• Work item:
Word for word, reproduce every line of the data below.
========
First-principles data

r2SCAN predicts that ScPd3Ga2 (No. 164) has a real relative permittivity (n² − k²) at 633 nm of -3.1 and an imaginary part of the dielectric function at 633 nm of 11.
r2SCAN predicts that SrPt4Ge2 (No. 136) has a real relative permittivity (n² − k²) at 633 nm of -1.7 and an imaginary part of the dielectric function at 633 nm of 24.
r2SCAN gives Y2ScZnN (No. 123) a real relative permittivity (n² − k²) at 633 nm of 7.1 and an imaginary part of the dielectric function at 633 nm of 16.
r2SCAN gives V2WRu (P4/mmm) a real relative permittivity (n² − k²) at 633 nm of 3.0 and an imaginary part of the dielectric function at 633 nm of 33.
========
• Response below:
First-principles data

r2SCAN predicts that ScPd3Ga2 (No. 164) has a real relative permittivity (n² − k²) at 633 nm of -3.1 and an imaginary part of the dielectric function at 633 nm of 11.
r2SCAN predicts that SrPt4Ge2 (No. 136) has a real relative permittivity (n² − k²) at 633 nm of -1.7 and an imaginary part of the dielectric function at 633 nm of 24.
r2SCAN gives Y2ScZnN (No. 123) a real relative permittivity (n² − k²) at 633 nm of 7.1 and an imaginary part of the dielectric function at 633 nm of 16.
r2SCAN gives V2WRu (P4/mmm) a real relative permittivity (n² − k²) at 633 nm of 3.0 and an imaginary part of the dielectric function at 633 nm of 33.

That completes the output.